WHAT YOU HAVE TO DO: Starting with the line that contains "With BEEF-vdW, we" and stopping after the line that contains "Calculations on TiMo₅Ir₂", copy the entries below exactly. Include nothing else.

'''

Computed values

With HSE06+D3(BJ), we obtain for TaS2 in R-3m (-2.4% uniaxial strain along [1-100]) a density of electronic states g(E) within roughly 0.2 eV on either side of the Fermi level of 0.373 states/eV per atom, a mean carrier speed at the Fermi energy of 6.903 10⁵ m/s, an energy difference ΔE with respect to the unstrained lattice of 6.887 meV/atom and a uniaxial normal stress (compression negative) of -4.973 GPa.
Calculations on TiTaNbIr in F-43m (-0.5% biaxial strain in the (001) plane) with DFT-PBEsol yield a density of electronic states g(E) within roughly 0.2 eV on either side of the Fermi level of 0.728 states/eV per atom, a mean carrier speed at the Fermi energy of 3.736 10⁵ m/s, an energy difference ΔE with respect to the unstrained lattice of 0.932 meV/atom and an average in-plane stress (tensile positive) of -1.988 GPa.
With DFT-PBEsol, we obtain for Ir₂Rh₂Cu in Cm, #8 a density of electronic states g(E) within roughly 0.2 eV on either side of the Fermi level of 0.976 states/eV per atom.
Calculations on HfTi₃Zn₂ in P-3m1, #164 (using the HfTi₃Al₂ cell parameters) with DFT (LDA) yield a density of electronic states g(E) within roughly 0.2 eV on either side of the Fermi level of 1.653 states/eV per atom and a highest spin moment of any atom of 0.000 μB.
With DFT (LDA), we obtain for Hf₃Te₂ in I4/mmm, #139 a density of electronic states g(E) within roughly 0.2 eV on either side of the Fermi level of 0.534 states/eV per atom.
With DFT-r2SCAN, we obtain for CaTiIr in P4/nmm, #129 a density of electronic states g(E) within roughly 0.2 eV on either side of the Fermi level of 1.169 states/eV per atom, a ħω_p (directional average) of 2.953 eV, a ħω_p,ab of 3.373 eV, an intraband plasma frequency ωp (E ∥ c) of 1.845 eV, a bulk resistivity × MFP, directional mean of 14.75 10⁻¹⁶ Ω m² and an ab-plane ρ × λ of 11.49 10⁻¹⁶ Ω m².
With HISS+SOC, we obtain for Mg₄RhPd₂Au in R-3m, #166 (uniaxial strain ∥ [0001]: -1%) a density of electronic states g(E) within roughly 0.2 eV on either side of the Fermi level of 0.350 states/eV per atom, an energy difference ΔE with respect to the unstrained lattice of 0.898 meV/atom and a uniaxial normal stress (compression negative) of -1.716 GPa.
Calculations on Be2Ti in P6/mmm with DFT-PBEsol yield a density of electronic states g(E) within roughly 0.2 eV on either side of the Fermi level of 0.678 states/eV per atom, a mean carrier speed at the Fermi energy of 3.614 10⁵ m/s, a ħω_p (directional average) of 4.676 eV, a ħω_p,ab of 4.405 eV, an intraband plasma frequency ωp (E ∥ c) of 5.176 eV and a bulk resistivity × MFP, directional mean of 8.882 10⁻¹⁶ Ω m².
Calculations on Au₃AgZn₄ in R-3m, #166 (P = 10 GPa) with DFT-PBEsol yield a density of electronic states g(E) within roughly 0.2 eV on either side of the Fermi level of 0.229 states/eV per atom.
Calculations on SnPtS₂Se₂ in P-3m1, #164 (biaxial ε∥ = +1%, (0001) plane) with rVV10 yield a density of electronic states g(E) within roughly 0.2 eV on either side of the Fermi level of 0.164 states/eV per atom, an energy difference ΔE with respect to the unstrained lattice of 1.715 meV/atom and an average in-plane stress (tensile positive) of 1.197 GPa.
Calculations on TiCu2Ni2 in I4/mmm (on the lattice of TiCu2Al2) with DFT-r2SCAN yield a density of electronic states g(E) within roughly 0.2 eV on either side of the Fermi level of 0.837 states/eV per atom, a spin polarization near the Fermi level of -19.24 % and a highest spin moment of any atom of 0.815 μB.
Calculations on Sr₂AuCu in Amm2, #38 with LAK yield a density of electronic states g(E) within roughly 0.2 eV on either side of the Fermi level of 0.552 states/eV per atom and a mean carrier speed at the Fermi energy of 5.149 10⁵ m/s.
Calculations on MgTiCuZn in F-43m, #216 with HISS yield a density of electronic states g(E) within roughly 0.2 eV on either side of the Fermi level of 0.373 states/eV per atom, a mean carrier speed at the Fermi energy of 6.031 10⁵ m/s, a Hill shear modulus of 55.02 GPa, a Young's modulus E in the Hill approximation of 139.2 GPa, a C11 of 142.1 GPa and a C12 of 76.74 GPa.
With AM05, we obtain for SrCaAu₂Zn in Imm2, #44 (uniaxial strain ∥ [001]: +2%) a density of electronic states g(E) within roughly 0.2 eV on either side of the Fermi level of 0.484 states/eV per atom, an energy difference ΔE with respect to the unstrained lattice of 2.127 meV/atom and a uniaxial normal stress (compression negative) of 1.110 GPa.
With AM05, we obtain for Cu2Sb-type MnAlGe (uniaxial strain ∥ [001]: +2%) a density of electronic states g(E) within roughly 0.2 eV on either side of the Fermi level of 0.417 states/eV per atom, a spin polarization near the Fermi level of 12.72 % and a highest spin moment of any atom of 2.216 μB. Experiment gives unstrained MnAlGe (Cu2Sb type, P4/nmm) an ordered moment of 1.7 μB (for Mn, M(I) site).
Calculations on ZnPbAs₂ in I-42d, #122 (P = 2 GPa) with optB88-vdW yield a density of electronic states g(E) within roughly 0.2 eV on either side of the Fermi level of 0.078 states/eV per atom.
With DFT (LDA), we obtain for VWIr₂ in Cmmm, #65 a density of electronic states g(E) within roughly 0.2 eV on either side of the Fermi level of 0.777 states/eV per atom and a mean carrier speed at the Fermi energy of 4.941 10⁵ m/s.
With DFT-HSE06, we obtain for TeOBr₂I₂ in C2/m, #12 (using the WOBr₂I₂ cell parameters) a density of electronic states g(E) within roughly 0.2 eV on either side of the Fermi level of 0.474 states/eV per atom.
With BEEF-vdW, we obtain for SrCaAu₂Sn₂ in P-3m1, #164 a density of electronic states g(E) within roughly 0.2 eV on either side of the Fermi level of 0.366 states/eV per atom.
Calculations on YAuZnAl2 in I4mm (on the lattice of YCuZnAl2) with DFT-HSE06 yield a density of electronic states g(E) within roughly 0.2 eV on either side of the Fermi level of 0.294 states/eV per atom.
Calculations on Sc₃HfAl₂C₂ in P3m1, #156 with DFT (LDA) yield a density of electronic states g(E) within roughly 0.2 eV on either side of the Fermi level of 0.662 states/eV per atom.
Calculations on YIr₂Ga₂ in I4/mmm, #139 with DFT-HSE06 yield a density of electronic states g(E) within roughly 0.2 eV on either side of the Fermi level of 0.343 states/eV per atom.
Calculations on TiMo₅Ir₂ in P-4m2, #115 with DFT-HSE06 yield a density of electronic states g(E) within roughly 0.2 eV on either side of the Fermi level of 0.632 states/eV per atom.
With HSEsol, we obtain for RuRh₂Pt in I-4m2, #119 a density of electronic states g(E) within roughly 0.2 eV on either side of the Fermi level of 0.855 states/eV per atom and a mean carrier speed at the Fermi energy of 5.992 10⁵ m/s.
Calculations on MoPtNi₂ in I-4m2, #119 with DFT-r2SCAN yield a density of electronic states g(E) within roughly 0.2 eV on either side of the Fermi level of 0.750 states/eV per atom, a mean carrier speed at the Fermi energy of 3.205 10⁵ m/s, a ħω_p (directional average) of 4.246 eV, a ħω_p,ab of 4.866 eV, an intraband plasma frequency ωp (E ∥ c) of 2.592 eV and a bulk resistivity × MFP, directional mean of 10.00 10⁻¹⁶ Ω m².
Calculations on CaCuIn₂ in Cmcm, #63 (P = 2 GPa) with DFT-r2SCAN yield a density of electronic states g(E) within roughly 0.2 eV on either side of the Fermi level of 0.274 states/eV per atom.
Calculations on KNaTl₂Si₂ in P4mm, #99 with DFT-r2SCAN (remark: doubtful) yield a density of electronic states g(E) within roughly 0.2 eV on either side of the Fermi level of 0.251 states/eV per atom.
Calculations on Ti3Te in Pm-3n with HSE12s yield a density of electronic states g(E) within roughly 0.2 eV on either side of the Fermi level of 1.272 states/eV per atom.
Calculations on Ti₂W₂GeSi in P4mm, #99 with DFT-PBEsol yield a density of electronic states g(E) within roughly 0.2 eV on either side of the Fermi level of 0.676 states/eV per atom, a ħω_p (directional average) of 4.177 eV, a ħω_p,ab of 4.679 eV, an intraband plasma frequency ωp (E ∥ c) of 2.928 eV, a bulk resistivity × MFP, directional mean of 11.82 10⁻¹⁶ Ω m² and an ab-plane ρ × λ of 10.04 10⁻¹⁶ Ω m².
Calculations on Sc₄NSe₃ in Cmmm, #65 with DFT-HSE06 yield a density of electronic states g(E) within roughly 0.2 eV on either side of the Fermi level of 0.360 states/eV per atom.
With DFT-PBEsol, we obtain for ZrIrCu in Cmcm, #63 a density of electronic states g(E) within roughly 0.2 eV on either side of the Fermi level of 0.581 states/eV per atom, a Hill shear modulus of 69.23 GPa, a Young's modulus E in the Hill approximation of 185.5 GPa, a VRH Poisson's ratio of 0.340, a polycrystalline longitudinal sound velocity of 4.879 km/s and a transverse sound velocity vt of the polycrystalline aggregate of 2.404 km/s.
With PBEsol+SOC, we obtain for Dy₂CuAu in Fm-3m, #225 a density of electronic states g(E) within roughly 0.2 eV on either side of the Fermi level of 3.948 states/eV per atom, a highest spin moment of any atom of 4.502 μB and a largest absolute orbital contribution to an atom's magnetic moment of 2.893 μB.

'''

THE ANSWER:
With BEEF-vdW, we obtain for SrCaAu₂Sn₂ in P-3m1, #164 a density of electronic states g(E) within roughly 0.2 eV on either side of the Fermi level of 0.366 states/eV per atom.
Calculations on YAuZnAl2 in I4mm (on the lattice of YCuZnAl2) with DFT-HSE06 yield a density of electronic states g(E) within roughly 0.2 eV on either side of the Fermi level of 0.294 states/eV per atom.
Calculations on Sc₃HfAl₂C₂ in P3m1, #156 with DFT (LDA) yield a density of electronic states g(E) within roughly 0.2 eV on either side of the Fermi level of 0.662 states/eV per atom.
Calculations on YIr₂Ga₂ in I4/mmm, #139 with DFT-HSE06 yield a density of electronic states g(E) within roughly 0.2 eV on either side of the Fermi level of 0.343 states/eV per atom.
Calculations on TiMo₅Ir₂ in P-4m2, #115 with DFT-HSE06 yield a density of electronic states g(E) within roughly 0.2 eV on either side of the Fermi level of 0.632 states/eV per atom.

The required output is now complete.